INSTRUCTIONS FOR THE TASK =>
For the records below, output each line exactly as it appears, from the first through the line with "At the r2SCAN".

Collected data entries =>
At the HSE06 on r2SCAN+rVV10 geometries level, a 5-layer stack of BN in Ab Ba Ac Cb Bc stacking (sites lettered from the bottom, anions in capitals) (remark: not checked against measurements) shows a valence band maximum relative to the vacuum above (at 0.95 of the way from Γ to K) of -6.389 eV, a share of the valence band maximum on layer 1 from the bottom of 61 %, a share of the valence band maximum on layer 2 from the bottom of 38 %, a share of the valence band maximum on layer 3 from the bottom of 1 %, a share of the valence band maximum on layer 4 from the bottom of 0.00 % and a share of the valence band maximum on layer 5 from the bottom of 0.00 %.
At the r2SCAN meta-GGA level, a single-layer NbOI2 sheet with the NbOI2-type lattice (biaxial strain: +2%, starting geometry for relaxation: polar) (remark: not checked against measurements) shows a valence band maximum relative to the vacuum above of -5.503 eV and a conduction band minimum relative to the vacuum above of -4.208 eV.
According to DFT-LDA, the AbC/AcB structure of antiparallel (AP) bilayer SnS2 (strain: +4% biaxial, stacking order: bottom → top, anions: uppercase) (remark: not checked against measurements) has a valence band maximum relative to the vacuum above of -6.732 eV and a conduction band minimum relative to the vacuum above of -5.654 eV.
According to HSE06 on r2SCAN+rVV10 geometries, a rhombohedral-stacked WSe2 bilayer in the AbA BcB configuration (registry given bottom first, anions in caps) (remark: not checked against measurements) has a valence band maximum relative to the vacuum above (at Γ) of -5.433 eV, a share of the valence band maximum on layer 1 from the bottom of 47 %, a share of the valence band maximum on layer 2 from the bottom of 53 %, a conduction band minimum relative to the vacuum above (at K) of -3.505 eV, a share of the conduction band minimum on layer 1 from the bottom of 100 % and a share of the conduction band minimum on layer 2 from the bottom of 0.00 %.
According to rev-vdW-DF2 with spin-orbit coupling, a bilayer of WSSe (S-W-Se from the bottom) on MoSSe (Se-Mo-S from the bottom) in AbA CaC stacking (sites lettered from the bottom, anions in capitals, strained to a common lattice) (remark: not checked against measurements) has a valence band maximum relative to the vacuum above (at Γ) of -4.735 eV, a share of the valence band maximum on layer 1 from the bottom of 48 %, a share of the valence band maximum on layer 2 from the bottom of 52 %, a conduction band minimum relative to the vacuum above (at 0.55 of the way from Γ to K) of -3.807 eV, a share of the conduction band minimum on layer 1 from the bottom of 62 % and a share of the conduction band minimum on layer 2 from the bottom of 38 %.
At the rev-vdW-DF2 with spin-orbit coupling level, a vertical stack of monolayer GaS (top) and polar monolayer CuInP2S6 (bottom) (GaS on the polar layer's Cu-free face, √3×√3 on 1×1 cells twisted by 30°, polar layer strained to fit with its dipole pointing away from the interface) (remark: not checked against measurements) shows a valence band maximum relative to the vacuum above (at 0.53 of the way from Γ to M in the supercell's folded zone) of -6.350 eV, a share of the valence band maximum on layer 1 from the bottom of 11 %, a share of the valence band maximum on layer 2 from the bottom of 89 %, a conduction band minimum relative to the vacuum above (at Γ in the supercell's folded zone) of -5.108 eV, a share of the conduction band minimum on layer 1 from the bottom of 97 % and a share of the conduction band minimum on layer 2 from the bottom of 3 %.
According to rev-vdW-DF2, an 8-layer stack of H-MoTe2 in AbA BcB CaC AbA BcB CaC AbA BcB stacking (registry given bottom first, anions in caps) (remark: not checked against measurements) has a valence band maximum relative to the vacuum above of -5.066 eV and a conduction band minimum relative to the vacuum above of -4.483 eV.
At the rev-vdW-DF2 with spin-orbit coupling level, single-layer SnS2 stacked on single-layer GaS in the parallel AbbA BcA arrangement (stacking sequence read from the bottom up, capital letters denote anions, lattice-matched by strain) (remark: not checked against measurements) shows a valence band maximum relative to the vacuum above (at 0.24 of the way from Γ to K) of -6.349 eV, a share of the valence band maximum on layer 1 from the bottom of 90 %, a share of the valence band maximum on layer 2 from the bottom of 10 %, a conduction band minimum relative to the vacuum above (at M) of -5.397 eV, a share of the conduction band minimum on layer 1 from the bottom of 3 % and a share of the conduction band minimum on layer 2 from the bottom of 97 %.
According to HSE06 on r2SCAN+rVV10 geometries, a 3-layer stack of GaSe in AbbA CaaC AccA stacking (registry given bottom first, anions in caps) (remark: not checked against measurements) has a valence band maximum relative to the vacuum above (at 0.12 of the way from Γ to M) of -5.813 eV, a share of the valence band maximum on layer 1 from the bottom of 26 %, a share of the valence band maximum on layer 2 from the bottom of 50 %, a share of the valence band maximum on layer 3 from the bottom of 23 %, a conduction band minimum relative to the vacuum above (at Γ) of -3.565 eV and a share of the conduction band minimum on layer 1 from the bottom of 29 %.
According to optB86b-vdW, a Janus WSSe monolayer (S-W-Se, Se facing up) on a single WSe2 layer in AbA CbC registry (stacking sequence read from the bottom up, capital letters denote anions, lattice-matched by strain) (remark: not checked against measurements) has a valence band maximum relative to the vacuum above of -4.597 eV and a conduction band minimum relative to the vacuum above of -3.629 eV.
According to rev-vdW-DF2, a 5-layer stack of MoS2 in AbA BaB CbC BcB CbC stacking (sites lettered from the bottom, anions in capitals) (remark: not checked against measurements) has a valence band maximum relative to the vacuum above of -5.513 eV and a conduction band minimum relative to the vacuum above of -4.588 eV.
According to optB86b-vdW, a stack of α-In2Se3-type In2S3 (fourfold side up), α-In2Se3-type In2S3 (fourfold side down) and α-In2Se3-type In2S3 (fourfold side down) (bottom to top) in AcBbA BaAcB AbBcA stacking (registry given bottom first, anions in caps) (remark: not checked against measurements; rough, as the gap is nearly or fully closed) has a valence band maximum relative to the vacuum above of -7.158 eV and a conduction band minimum relative to the vacuum above of -7.199 eV.
According to rev-vdW-DF2, a vertical stack of monolayer WS2 (top) and polar monolayer CuInP2S6 (bottom) (1×1 polar layer strained to the 2×2 WS2 lattice, with its polarization and copper side toward the overlayer) (remark: not checked against measurements) has a valence band maximum relative to the vacuum above of -5.942 eV and a conduction band minimum relative to the vacuum above of -4.841 eV.
At the rev-vdW-DF2 with spin-orbit coupling level, a rhombohedral-stacked WS2 bilayer in the AbA BcB configuration (strain: +2% biaxial, stacking order: bottom → top, anions: uppercase) (remark: not checked against measurements) shows a valence band maximum relative to the vacuum above (at Γ) of -5.459 eV, a share of the valence band maximum on layer 1 from the bottom of 46 %, a share of the valence band maximum on layer 2 from the bottom of 55 %, a conduction band minimum relative to the vacuum above (at K) of -4.519 eV, a share of the conduction band minimum on layer 1 from the bottom of 100 % and a share of the conduction band minimum on layer 2 from the bottom of 0.00 %.
According to r2SCAN+rVV10, untwisted (0°) bilayer SnSe2 in the AbC BcA registry (registry given bottom first, anions in caps) (remark: not checked against measurements) has a valence band maximum relative to the vacuum above (at 0.29 of the way from Γ to M) of -6.305 eV, a share of the valence band maximum on layer 1 from the bottom of 50 %, a share of the valence band maximum on layer 2 from the bottom of 50 %, a conduction band minimum relative to the vacuum above (at M) of -5.461 eV, a share of the conduction band minimum on layer 1 from the bottom of 50 % and a share of the conduction band minimum on layer 2 from the bottom of 50 %.
At the HSE06 on r2SCAN+rVV10 geometries level, a 0°-aligned CdBr2-on-InSe heterobilayer in the AbbA CaB registry (stacking sequence read from the bottom up, capital letters denote anions, lattice-matched by strain) (remark: not checked against measurements) shows a valence band maximum relative to the vacuum above (at 0.26 of the way from Γ to K) of -6.415 eV, a share of the valence band maximum on layer 1 from the bottom of 96 %, a share of the valence band maximum on layer 2 from the bottom of 4 %, a conduction band minimum relative to the vacuum above (at Γ) of -4.044 eV, a share of the conduction band minimum on layer 1 from the bottom of 83 % and a share of the conduction band minimum on layer 2 from the bottom of 17 %.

ANSWER SECTION =>
At the HSE06 on r2SCAN+rVV10 geometries level, a 5-layer stack of BN in Ab Ba Ac Cb Bc stacking (sites lettered from the bottom, anions in capitals) (remark: not checked against measurements) shows a valence band maximum relative to the vacuum above (at 0.95 of the way from Γ to K) of -6.389 eV, a share of the valence band maximum on layer 1 from the bottom of 61 %, a share of the valence band maximum on layer 2 from the bottom of 38 %, a share of the valence band maximum on layer 3 from the bottom of 1 %, a share of the valence band maximum on layer 4 from the bottom of 0.00 % and a share of the valence band maximum on layer 5 from the bottom of 0.00 %.
At the r2SCAN meta-GGA level, a single-layer NbOI2 sheet with the NbOI2-type lattice (biaxial strain: +2%, starting geometry for relaxation: polar) (remark: not checked against measurements) shows a valence band maximum relative to the vacuum above of -5.503 eV and a conduction band minimum relative to the vacuum above of -4.208 eV.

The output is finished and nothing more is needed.